*EXERCISE REQUIREMENTS*: Repeat the records below exactly, line for line.
○ ○ ○ ○ ○ ○ ○
First-principles data

rutile TiO2 with 2 Al for Ti and 1 O vacancy in 16 formula units, lowest arrangement found, (110) film at 0% biaxial strain, space group Fmm2, the ideal rutile cell's axes a ≤ b
functional: r2SCAN+rVV10
remark: this method missed its lab check; functionals disagree on whether it's polar; for one orientation of the dopants; the cell is polar, so this may be a frozen ferroelectric's response; r2SCAN+rVV10 missed a lab check of how strain shifts anatase's soft mode; undoped rutile TiO2 comes out much too soft
soft-mode frequency along a: 80 cm-1
soft-mode frequency along b: 80 cm-1
soft-mode frequency along c: 34 cm-1
soft-mode share of the ionic permittivity along a: 0.47
soft-mode share of the ionic permittivity along b: 0.47
soft-mode share of the ionic permittivity along c: 0.83

perovskite SrTiO3 with 1 Al for Ti and 1 interstitial H in 8 formula units, lowest arrangement found, stress-free, space group P1, pseudocubic axes a ≤ b ≤ c
functional: DFT-LDA
remark: the same calculation in r2SCAN+rVV10 missed its lab check; the cell is polar, so this may be a frozen ferroelectric's response; omits the quantum motion that keeps real SrTiO3 non-polar
soft-mode frequency along a: 121 cm-1
soft-mode frequency along b: 99 cm-1
soft-mode frequency along c: 84 cm-1
soft-mode share of the ionic permittivity along a: 0.15
soft-mode share of the ionic permittivity along b: 0.23
soft-mode share of the ionic permittivity along c: 0.61

anatase-type TiO2 with Ti-site co-doping by 4 Sc and 4 Ta per 8 formula units, lowest-energy config. found, stress = 0, SG P2/c, ideal anatase axes, a ≤ b
functional: DFT-LDA
remark: the same calculation in r2SCAN+rVV10 missed its lab check
soft-mode frequency along a: 273 cm-1
soft-mode frequency along b: 273 cm-1
soft-mode frequency along c: 395 cm-1
soft-mode share of the ionic permittivity along a: 0.19
soft-mode share of the ionic permittivity along b: 0.19
soft-mode share of the ionic permittivity along c: 0.86

perovskite-type SrTiO3, (001)-oriented film under -3% biaxial strain, space group I4cm, pseudocubic setting with a ≤ b
functional: GGA-PBEsol
remark: the same calculation in r2SCAN+rVV10 missed its lab check; the cell is polar, so this may be a frozen ferroelectric's response; r2SCAN+rVV10 missed a lab check of how strain shifts anatase's soft mode; omits the quantum motion that keeps real SrTiO3 non-polar
soft-mode frequency along a: 107 cm-1
soft-mode frequency along b: 107 cm-1
soft-mode frequency along c: 154 cm-1
soft-mode share of the ionic permittivity along a: 0.14
soft-mode share of the ionic permittivity along b: 0.14
soft-mode share of the ionic permittivity along c: 0.37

Calculations on the reaction NH3* → NH2* + H* on Ru(0001) precovered with 2.0 tmm per nm² (1.02 nm² cell, tmm: trimethylenemethane) with RPBE//rev-vdW-DF2 (remark: any barrier to entering the layer is left out) yield an energy of the activated complex relative to the reactant in the gas phase of 0.95 eV.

Crystal; Symmetry; System; Functional; Remark; Result
Pb5CdSe3Te3; P3m1, trigonal; (11-20) biaxial strain, ε∥ = -4.5%, ε⊥ = 0; PBEsol; -; mean in-plane stress σ∥ (positive = tensile) -6.730 GPa
Rb2CuAuCl2Br4; I4/mmm, tetragonal; 1.5 GPa; PBEsol+DMFT; -; "maximum long-time d-shell magnetic moment in the paramagnetic phase 0.003 μ_B; largest instantaneous d-shell magnetic moment 0.271 μ_B"
ordered BeMg2.5Zn0.5S4; C2, monoclinic; -; r2SCAN; -; enthalpy of formation -1.4 eV per atom
TiRhPdGa; F-43m, cubic; constrained to the MnRhPdGa lattice; revTPSS; -; "density of electronic states g(E) within roughly 0.2 eV on either side of the Fermi level 0.843 states/eV per atom; mean Fermi velocity ⟨vF⟩ 2.749 10⁵ m/s"
NbW2; Fd-3m; -; HSE06; -; density of electronic states g(E) within roughly 0.2 eV on either side of the Fermi level 0.637 states/eV per atom
GaBr2I; C2/m; at 4 GPa; r2SCAN+D3(BJ); doubtful; effective mass of electrons 1.33 m₀
Na2ScH5; P4/mmm, tetragonal; -; HSE06; -; calculated energy band gap 2.7 eV
Hf4TiV; Amm2, orthorhombic; -; PET-OMat-S (machine-learned potential); -; enthalpy of formation 0.1 eV per atom
PbCuAsS4; I-4; I-4 order with 33% unlike pairs; r2SCAN; -; enthalpy of formation -0.2 eV per atom
NaFe2BiO6; R3; spins ferromagnetic; LAK; -; magnetization M 0.8 μ_B/atom
Na2Li2MgZnTe4; Cm; +2.4% uniaxial strain along [010]; PBE0; -; calculated minimum direct band gap 2.561 eV
Y2Co6Al3B; P-6m2, hexagonal; -; r2SCAN; -; "density of electronic states g(E) within roughly 0.4 eV on either side of the Fermi level 0.679 states/eV per atom; spin polarisation of the electronic states near the Fermi level -39.89 %; maximum local spin moment 0.856 μ_B"
ordered Ta0.2Nb0.8W; P4/mmm, tetragonal; -; HSE06; without LO-TO splitting; highest phonon wavenumber at q = 0 (without LO–TO splitting) 267 cm-1
MgPd3Cu2; P-3m1, trigonal; (10-10) biaxial strain, ε = +1.5%; rSCAN; -; "density of electronic states g(E) within roughly 0.2 eV on either side of the Fermi level 0.205 states/eV per atom; E(ε) − E(0) 3.998 meV atom⁻¹; mean in-plane stress σ∥ (positive = tensile) 3.121 GPa"
ScNi4In; F-43m, cubic; -; PBEsol+U; -; volume per atom 13 Å³ per atom
NaMoGa2F6; Fm-3m, cubic; -; sX-LDA; -; magnetization M 0.3 μ_B/atom
tetragonal pentaerythritol (C5H12O4); -; 8 GPa; MS-B86bl; -; effective mass of electrons 0.79 m₀
ordered Ga1.5Al1.5P2N; P3m1, trigonal; -; HSE06; -; enthalpy of formation -0.5 eV per atom
SnAu2H8; P-1, triclinic; +1.6% axial strain along [100] at fixed cross-section; rev-vdW-DF2; -; "E(ε) − E(0) 0.172 meV atom⁻¹; applied uniaxial stress (σ > 0 for tension) 0.655 GPa"
TaSeS; P-3m1; -; rev-vdW-DF2; -; volume per atom 21 Å³ per atom
Y2Sc2BiSe3; Cmmm, orthorhombic; -; PET-MAD-S 1.6 (machine-learned potential); -; "isotropic shear modulus μ (Hill approximation) 38.52 GPa; polycrystalline Young's modulus (Hill) 98.07 GPa; Poisson's ratio (Voigt–Reuss–Hill average) 0.273; longitudinal wave speed cL in a polycrystal 4.463 km s⁻¹; polycrystalline shear wave velocity 2.493 km s⁻¹; elastic Debye temperature θD 286.9 K"
KAg3F6; Cmmm; -; SevenNet-l3i5 (machine-learned potential); -; enthalpy of formation -1.5 eV per atom
ordered CoSi1.5Ge0.5; Pn-3m, cubic; -; r2SCAN; -; volume per atom 13 Å³ per atom
CaVAsO6; P312; -; LDA; -; effective mass of electrons 0.96 m₀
○ ○ ○ ○ ○ ○ ○
*SOLVED PROBLEM*:
First-principles data

rutile TiO2 with 2 Al for Ti and 1 O vacancy in 16 formula units, lowest arrangement found, (110) film at 0% biaxial strain, space group Fmm2, the ideal rutile cell's axes a ≤ b
functional: r2SCAN+rVV10
remark: this method missed its lab check; functionals disagree on whether it's polar; for one orientation of the dopants; the cell is polar, so this may be a frozen ferroelectric's response; r2SCAN+rVV10 missed a lab check of how strain shifts anatase's soft mode; undoped rutile TiO2 comes out much too soft
soft-mode frequency along a: 80 cm-1
soft-mode frequency along b: 80 cm-1
soft-mode frequency along c: 34 cm-1
soft-mode share of the ionic permittivity along a: 0.47
soft-mode share of the ionic permittivity along b: 0.47
soft-mode share of the ionic permittivity along c: 0.83

perovskite SrTiO3 with 1 Al for Ti and 1 interstitial H in 8 formula units, lowest arrangement found, stress-free, space group P1, pseudocubic axes a ≤ b ≤ c
functional: DFT-LDA
remark: the same calculation in r2SCAN+rVV10 missed its lab check; the cell is polar, so this may be a frozen ferroelectric's response; omits the quantum motion that keeps real SrTiO3 non-polar
soft-mode frequency along a: 121 cm-1
soft-mode frequency along b: 99 cm-1
soft-mode frequency along c: 84 cm-1
soft-mode share of the ionic permittivity along a: 0.15
soft-mode share of the ionic permittivity along b: 0.23
soft-mode share of the ionic permittivity along c: 0.61

anatase-type TiO2 with Ti-site co-doping by 4 Sc and 4 Ta per 8 formula units, lowest-energy config. found, stress = 0, SG P2/c, ideal anatase axes, a ≤ b
functional: DFT-LDA
remark: the same calculation in r2SCAN+rVV10 missed its lab check
soft-mode frequency along a: 273 cm-1
soft-mode frequency along b: 273 cm-1
soft-mode frequency along c: 395 cm-1
soft-mode share of the ionic permittivity along a: 0.19
soft-mode share of the ionic permittivity along b: 0.19
soft-mode share of the ionic permittivity along c: 0.86

perovskite-type SrTiO3, (001)-oriented film under -3% biaxial strain, space group I4cm, pseudocubic setting with a ≤ b
functional: GGA-PBEsol
remark: the same calculation in r2SCAN+rVV10 missed its lab check; the cell is polar, so this may be a frozen ferroelectric's response; r2SCAN+rVV10 missed a lab check of how strain shifts anatase's soft mode; omits the quantum motion that keeps real SrTiO3 non-polar
soft-mode frequency along a: 107 cm-1
soft-mode frequency along b: 107 cm-1
soft-mode frequency along c: 154 cm-1
soft-mode share of the ionic permittivity along a: 0.14
soft-mode share of the ionic permittivity along b: 0.14
soft-mode share of the ionic permittivity along c: 0.37

Calculations on the reaction NH3* → NH2* + H* on Ru(0001) precovered with 2.0 tmm per nm² (1.02 nm² cell, tmm: trimethylenemethane) with RPBE//rev-vdW-DF2 (remark: any barrier to entering the layer is left out) yield an energy of the activated complex relative to the reactant in the gas phase of 0.95 eV.

Crystal; Symmetry; System; Functional; Remark; Result
Pb5CdSe3Te3; P3m1, trigonal; (11-20) biaxial strain, ε∥ = -4.5%, ε⊥ = 0; PBEsol; -; mean in-plane stress σ∥ (positive = tensile) -6.730 GPa
Rb2CuAuCl2Br4; I4/mmm, tetragonal; 1.5 GPa; PBEsol+DMFT; -; "maximum long-time d-shell magnetic moment in the paramagnetic phase 0.003 μ_B; largest instantaneous d-shell magnetic moment 0.271 μ_B"
ordered BeMg2.5Zn0.5S4; C2, monoclinic; -; r2SCAN; -; enthalpy of formation -1.4 eV per atom
TiRhPdGa; F-43m, cubic; constrained to the MnRhPdGa lattice; revTPSS; -; "density of electronic states g(E) within roughly 0.2 eV on either side of the Fermi level 0.843 states/eV per atom; mean Fermi velocity ⟨vF⟩ 2.749 10⁵ m/s"
NbW2; Fd-3m; -; HSE06; -; density of electronic states g(E) within roughly 0.2 eV on either side of the Fermi level 0.637 states/eV per atom
GaBr2I; C2/m; at 4 GPa; r2SCAN+D3(BJ); doubtful; effective mass of electrons 1.33 m₀
Na2ScH5; P4/mmm, tetragonal; -; HSE06; -; calculated energy band gap 2.7 eV
Hf4TiV; Amm2, orthorhombic; -; PET-OMat-S (machine-learned potential); -; enthalpy of formation 0.1 eV per atom
PbCuAsS4; I-4; I-4 order with 33% unlike pairs; r2SCAN; -; enthalpy of formation -0.2 eV per atom
NaFe2BiO6; R3; spins ferromagnetic; LAK; -; magnetization M 0.8 μ_B/atom
Na2Li2MgZnTe4; Cm; +2.4% uniaxial strain along [010]; PBE0; -; calculated minimum direct band gap 2.561 eV
Y2Co6Al3B; P-6m2, hexagonal; -; r2SCAN; -; "density of electronic states g(E) within roughly 0.4 eV on either side of the Fermi level 0.679 states/eV per atom; spin polarisation of the electronic states near the Fermi level -39.89 %; maximum local spin moment 0.856 μ_B"
ordered Ta0.2Nb0.8W; P4/mmm, tetragonal; -; HSE06; without LO-TO splitting; highest phonon wavenumber at q = 0 (without LO–TO splitting) 267 cm-1
MgPd3Cu2; P-3m1, trigonal; (10-10) biaxial strain, ε = +1.5%; rSCAN; -; "density of electronic states g(E) within roughly 0.2 eV on either side of the Fermi level 0.205 states/eV per atom; E(ε) − E(0) 3.998 meV atom⁻¹; mean in-plane stress σ∥ (positive = tensile) 3.121 GPa"
ScNi4In; F-43m, cubic; -; PBEsol+U; -; volume per atom 13 Å³ per atom
NaMoGa2F6; Fm-3m, cubic; -; sX-LDA; -; magnetization M 0.3 μ_B/atom
tetragonal pentaerythritol (C5H12O4); -; 8 GPa; MS-B86bl; -; effective mass of electrons 0.79 m₀
ordered Ga1.5Al1.5P2N; P3m1, trigonal; -; HSE06; -; enthalpy of formation -0.5 eV per atom
SnAu2H8; P-1, triclinic; +1.6% axial strain along [100] at fixed cross-section; rev-vdW-DF2; -; "E(ε) − E(0) 0.172 meV atom⁻¹; applied uniaxial stress (σ > 0 for tension) 0.655 GPa"
TaSeS; P-3m1; -; rev-vdW-DF2; -; volume per atom 21 Å³ per atom
Y2Sc2BiSe3; Cmmm, orthorhombic; -; PET-MAD-S 1.6 (machine-learned potential); -; "isotropic shear modulus μ (Hill approximation) 38.52 GPa; polycrystalline Young's modulus (Hill) 98.07 GPa; Poisson's ratio (Voigt–Reuss–Hill average) 0.273; longitudinal wave speed cL in a polycrystal 4.463 km s⁻¹; polycrystalline shear wave velocity 2.493 km s⁻¹; elastic Debye temperature θD 286.9 K"
KAg3F6; Cmmm; -; SevenNet-l3i5 (machine-learned potential); -; enthalpy of formation -1.5 eV per atom
ordered CoSi1.5Ge0.5; Pn-3m, cubic; -; r2SCAN; -; volume per atom 13 Å³ per atom
CaVAsO6; P312; -; LDA; -; effective mass of electrons 0.96 m₀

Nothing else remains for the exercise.